Task instructions =
Set down exactly the lines in the records below that run from the line with "0.64 J/m^2 |" to the line with "ħω_p 2.97 eV |", inclusive, and nothing more.

Data shown =
══════════

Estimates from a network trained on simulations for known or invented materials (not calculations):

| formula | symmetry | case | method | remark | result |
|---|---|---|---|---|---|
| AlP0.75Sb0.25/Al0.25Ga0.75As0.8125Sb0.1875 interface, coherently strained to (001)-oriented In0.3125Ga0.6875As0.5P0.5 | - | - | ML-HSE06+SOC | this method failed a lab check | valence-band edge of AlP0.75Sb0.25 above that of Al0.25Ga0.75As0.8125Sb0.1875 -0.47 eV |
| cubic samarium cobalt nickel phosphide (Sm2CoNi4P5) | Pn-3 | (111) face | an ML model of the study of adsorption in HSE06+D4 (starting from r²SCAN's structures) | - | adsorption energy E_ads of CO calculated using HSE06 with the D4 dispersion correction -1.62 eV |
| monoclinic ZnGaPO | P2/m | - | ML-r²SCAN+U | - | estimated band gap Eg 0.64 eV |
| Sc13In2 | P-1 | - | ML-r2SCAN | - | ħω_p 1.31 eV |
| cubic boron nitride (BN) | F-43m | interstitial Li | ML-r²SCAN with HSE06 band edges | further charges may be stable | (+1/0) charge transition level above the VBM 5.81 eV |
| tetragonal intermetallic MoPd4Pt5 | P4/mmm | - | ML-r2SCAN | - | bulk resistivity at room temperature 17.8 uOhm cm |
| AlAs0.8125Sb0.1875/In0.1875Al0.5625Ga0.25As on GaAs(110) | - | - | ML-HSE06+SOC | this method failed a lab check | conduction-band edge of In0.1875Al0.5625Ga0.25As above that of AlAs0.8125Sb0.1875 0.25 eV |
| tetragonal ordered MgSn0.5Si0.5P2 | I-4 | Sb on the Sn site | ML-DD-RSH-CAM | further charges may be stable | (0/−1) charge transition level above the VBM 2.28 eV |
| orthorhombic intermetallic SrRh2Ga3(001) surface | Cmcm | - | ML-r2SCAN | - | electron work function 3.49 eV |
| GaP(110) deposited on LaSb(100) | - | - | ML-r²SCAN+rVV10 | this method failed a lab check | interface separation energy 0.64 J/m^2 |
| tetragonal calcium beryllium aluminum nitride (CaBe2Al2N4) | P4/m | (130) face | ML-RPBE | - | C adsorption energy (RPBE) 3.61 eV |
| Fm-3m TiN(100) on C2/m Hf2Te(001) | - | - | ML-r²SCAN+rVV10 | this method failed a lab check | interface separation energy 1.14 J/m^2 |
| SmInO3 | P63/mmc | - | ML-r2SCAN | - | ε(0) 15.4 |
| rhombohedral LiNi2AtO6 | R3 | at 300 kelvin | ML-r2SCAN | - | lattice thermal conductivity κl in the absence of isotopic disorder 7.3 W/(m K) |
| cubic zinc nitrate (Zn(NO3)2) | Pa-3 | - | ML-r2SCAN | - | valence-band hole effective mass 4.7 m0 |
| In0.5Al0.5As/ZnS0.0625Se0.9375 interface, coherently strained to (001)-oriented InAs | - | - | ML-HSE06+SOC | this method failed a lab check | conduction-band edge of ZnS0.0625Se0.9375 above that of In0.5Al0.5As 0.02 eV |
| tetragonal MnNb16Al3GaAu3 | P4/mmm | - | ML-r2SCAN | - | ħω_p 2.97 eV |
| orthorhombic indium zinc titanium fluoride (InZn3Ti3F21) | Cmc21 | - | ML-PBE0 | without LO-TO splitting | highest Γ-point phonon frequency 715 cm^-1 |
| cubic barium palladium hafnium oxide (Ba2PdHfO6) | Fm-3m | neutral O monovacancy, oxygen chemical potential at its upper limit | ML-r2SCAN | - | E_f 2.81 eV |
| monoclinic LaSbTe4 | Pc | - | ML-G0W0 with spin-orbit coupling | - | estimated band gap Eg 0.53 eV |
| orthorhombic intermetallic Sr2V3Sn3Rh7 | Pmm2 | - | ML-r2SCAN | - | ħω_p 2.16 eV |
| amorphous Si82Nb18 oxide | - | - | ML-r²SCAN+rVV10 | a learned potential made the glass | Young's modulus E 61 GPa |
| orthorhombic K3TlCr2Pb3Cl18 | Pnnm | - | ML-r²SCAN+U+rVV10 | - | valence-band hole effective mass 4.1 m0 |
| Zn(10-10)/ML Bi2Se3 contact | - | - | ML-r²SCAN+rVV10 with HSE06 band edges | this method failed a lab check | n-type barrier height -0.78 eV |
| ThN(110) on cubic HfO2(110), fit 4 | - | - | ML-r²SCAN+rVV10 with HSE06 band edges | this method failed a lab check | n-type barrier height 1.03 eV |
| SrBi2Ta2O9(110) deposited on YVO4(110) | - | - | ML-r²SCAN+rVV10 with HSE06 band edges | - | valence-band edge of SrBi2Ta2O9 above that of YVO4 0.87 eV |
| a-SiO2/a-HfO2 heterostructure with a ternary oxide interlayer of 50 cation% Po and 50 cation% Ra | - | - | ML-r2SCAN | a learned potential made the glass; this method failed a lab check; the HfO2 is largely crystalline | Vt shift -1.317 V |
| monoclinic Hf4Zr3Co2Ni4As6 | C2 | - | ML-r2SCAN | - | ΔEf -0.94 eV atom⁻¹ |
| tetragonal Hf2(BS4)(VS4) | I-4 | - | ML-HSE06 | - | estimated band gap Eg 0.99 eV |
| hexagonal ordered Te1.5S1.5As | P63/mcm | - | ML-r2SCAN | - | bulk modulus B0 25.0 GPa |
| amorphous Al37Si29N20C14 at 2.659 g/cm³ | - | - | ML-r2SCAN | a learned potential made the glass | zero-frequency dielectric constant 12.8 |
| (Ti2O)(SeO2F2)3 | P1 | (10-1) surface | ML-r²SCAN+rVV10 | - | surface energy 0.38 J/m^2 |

══════════

Answer to this task =
| GaP(110) deposited on LaSb(100) | - | - | ML-r²SCAN+rVV10 | this method failed a lab check | interface separation energy 0.64 J/m^2 |
| tetragonal calcium beryllium aluminum nitride (CaBe2Al2N4) | P4/m | (130) face | ML-RPBE | - | C adsorption energy (RPBE) 3.61 eV |
| Fm-3m TiN(100) on C2/m Hf2Te(001) | - | - | ML-r²SCAN+rVV10 | this method failed a lab check | interface separation energy 1.14 J/m^2 |
| SmInO3 | P63/mmc | - | ML-r2SCAN | - | ε(0) 15.4 |
| rhombohedral LiNi2AtO6 | R3 | at 300 kelvin | ML-r2SCAN | - | lattice thermal conductivity κl in the absence of isotopic disorder 7.3 W/(m K) |
| cubic zinc nitrate (Zn(NO3)2) | Pa-3 | - | ML-r2SCAN | - | valence-band hole effective mass 4.7 m0 |
| In0.5Al0.5As/ZnS0.0625Se0.9375 interface, coherently strained to (001)-oriented InAs | - | - | ML-HSE06+SOC | this method failed a lab check | conduction-band edge of ZnS0.0625Se0.9375 above that of In0.5Al0.5As 0.02 eV |
| tetragonal MnNb16Al3GaAu3 | P4/mmm | - | ML-r2SCAN | - | ħω_p 2.97 eV |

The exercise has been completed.